What you have to do:
Please print each record that follows precisely as it appears.

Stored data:
<<<<

Ge3Si3N8 (C2, No. 5), on the lattice of Sn3Si3N8 by evGW@r2SCAN -> computed E_g (direct) 3.435 eV
delafossite silver indium oxide, -3% biaxial strain in the (11-20) plane by HSE06 -> strain along the (11-20) plane normal 2.884 %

r²SCAN-L gives Hf₂TiCN₂ in I4/mmm a formation energy of -1.65 eV per atom.

rev-vdW-DF2 predicts that ordered Zr₀.₅Ti₀.₅S₂ in P3̄m1 (ε_biax = -0.75% in the (0001) plane) has an energy relative to the unstrained cell of 1.217 meV/atom and a mean in-plane stress, positive in tension of -1.253 GPa.

r²SCAN+rVV10 predicts that TiCoAgCu in P4mm has a volume of 13.6 Å³ per atom.

r2SCAN gives ordered Cu₂ZnSiSe₂.₅S₁.₅ in P1 (+4.5% shear, axes [001] and [100]) (remark: doubtful) a static dielectric constant of 9.7.

PBEsol predicts that Ca₂N₂S in C2/c (+1.6% axial strain along [010] at fixed cross-section) has a lowest optical phonon at the zone centre (negative if imaginary) of 91.39 cm⁻¹.

rev-vdW-DF2 gives GaS in R3̄m an energy relative to the R3m structure of 4.93 meV/atom.

r2SCAN gives Sr₂GeO₄ in I4/mmm (ε_biax = -1% in the (001) plane) a strain normal to the (001) plane of 0.700 %.

HSE06 gives HfTi₃CN₃ in Pm3̄m (in the HfZr₃CN₃ lattice) a density of states within about 0.2 eV of the Fermi level of 0.379 states/eV per atom.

{"compound": "AgAu3Bi2", "space_group": "R-3m", "system": "(10-17) surface", "method": "r²SCAN+rVV10", "surface energy γ [J/m2]": 0.9}
{"compound": "AlB2-type scandium diboride", "system": "(11-22) surface", "method": "r2SCAN meta-GGA", "surface energy γ [J/m2]": 2.7}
Simulation summary

[HSE06, as a correction to r2SCAN+rVV10] Ag1 Nb1 O3(001) (space group No. 63) (remark: about 0.4 eV more on a face of like energy; a learned potential puts a cut that couldn't be used 0.21 J/m² lower; the crystal distorts in a learned potential): HSE06-calculated ionization energy (IE) = 6.45 eV, E_vac − E_C (HSE06) = 4.09 eV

Task: estimate the r²SCAN result for substitutional Mn on the Co site in orthorhombic TiTaRuCo (space group Pmmm) (1 of 8 replaced).
Answer: DOS near EF (about ±0.4 eV) 0.474 states/eV per atom, degree of spin polarisation around EF 44.99 %, net spin magnetic moment per cell 12.17 Bohr magnetons and maximum site-projected spin moment 1.629 Bohr magnetons

Q: What does r2SCAN+SOC give for a neutral missing Pt atom (site 4 of 5) in tetragonal NbPt12Al3 (space group P4/mmm) (simulation box of 32 atoms)?
A: The DOS near EF (about ±0.4 eV) is 0.434 states/eV per atom.

Q: What does HSEsol give for Na substituting for Pd in PdSe2 (space group Pa-3) (1 in 8)?
A: The DOS near EF (about ±0.4 eV) is 0.409 states/eV per atom.

Q: What does r²SCAN give for substitutional Ba on the Sr site (12-fold site) in monoclinic Sr3Pt4Ge2 (space group C2/m) (1 of 9 replaced)?
A: The DOS near EF (about ±0.4 eV) is 0.409 states/eV per atom.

>>>>

Expected answer:
Ge3Si3N8 (C2, No. 5), on the lattice of Sn3Si3N8 by evGW@r2SCAN -> computed E_g (direct) 3.435 eV
delafossite silver indium oxide, -3% biaxial strain in the (11-20) plane by HSE06 -> strain along the (11-20) plane normal 2.884 %

r²SCAN-L gives Hf₂TiCN₂ in I4/mmm a formation energy of -1.65 eV per atom.

rev-vdW-DF2 predicts that ordered Zr₀.₅Ti₀.₅S₂ in P3̄m1 (ε_biax = -0.75% in the (0001) plane) has an energy relative to the unstrained cell of 1.217 meV/atom and a mean in-plane stress, positive in tension of -1.253 GPa.

r²SCAN+rVV10 predicts that TiCoAgCu in P4mm has a volume of 13.6 Å³ per atom.

r2SCAN gives ordered Cu₂ZnSiSe₂.₅S₁.₅ in P1 (+4.5% shear, axes [001] and [100]) (remark: doubtful) a static dielectric constant of 9.7.

PBEsol predicts that Ca₂N₂S in C2/c (+1.6% axial strain along [010] at fixed cross-section) has a lowest optical phonon at the zone centre (negative if imaginary) of 91.39 cm⁻¹.

rev-vdW-DF2 gives GaS in R3̄m an energy relative to the R3m structure of 4.93 meV/atom.

r2SCAN gives Sr₂GeO₄ in I4/mmm (ε_biax = -1% in the (001) plane) a strain normal to the (001) plane of 0.700 %.

HSE06 gives HfTi₃CN₃ in Pm3̄m (in the HfZr₃CN₃ lattice) a density of states within about 0.2 eV of the Fermi level of 0.379 states/eV per atom.

{"compound": "AgAu3Bi2", "space_group": "R-3m", "system": "(10-17) surface", "method": "r²SCAN+rVV10", "surface energy γ [J/m2]": 0.9}
{"compound": "AlB2-type scandium diboride", "system": "(11-22) surface", "method": "r2SCAN meta-GGA", "surface energy γ [J/m2]": 2.7}
Simulation summary

[HSE06, as a correction to r2SCAN+rVV10] Ag1 Nb1 O3(001) (space group No. 63) (remark: about 0.4 eV more on a face of like energy; a learned potential puts a cut that couldn't be used 0.21 J/m² lower; the crystal distorts in a learned potential): HSE06-calculated ionization energy (IE) = 6.45 eV, E_vac − E_C (HSE06) = 4.09 eV

Task: estimate the r²SCAN result for substitutional Mn on the Co site in orthorhombic TiTaRuCo (space group Pmmm) (1 of 8 replaced).
Answer: DOS near EF (about ±0.4 eV) 0.474 states/eV per atom, degree of spin polarisation around EF 44.99 %, net spin magnetic moment per cell 12.17 Bohr magnetons and maximum site-projected spin moment 1.629 Bohr magnetons

Q: What does r2SCAN+SOC give for a neutral missing Pt atom (site 4 of 5) in tetragonal NbPt12Al3 (space group P4/mmm) (simulation box of 32 atoms)?
A: The DOS near EF (about ±0.4 eV) is 0.434 states/eV per atom.

Q: What does HSEsol give for Na substituting for Pd in PdSe2 (space group Pa-3) (1 in 8)?
A: The DOS near EF (about ±0.4 eV) is 0.409 states/eV per atom.

Q: What does r²SCAN give for substitutional Ba on the Sr site (12-fold site) in monoclinic Sr3Pt4Ge2 (space group C2/m) (1 of 9 replaced)?
A: The DOS near EF (about ±0.4 eV) is 0.409 states/eV per atom.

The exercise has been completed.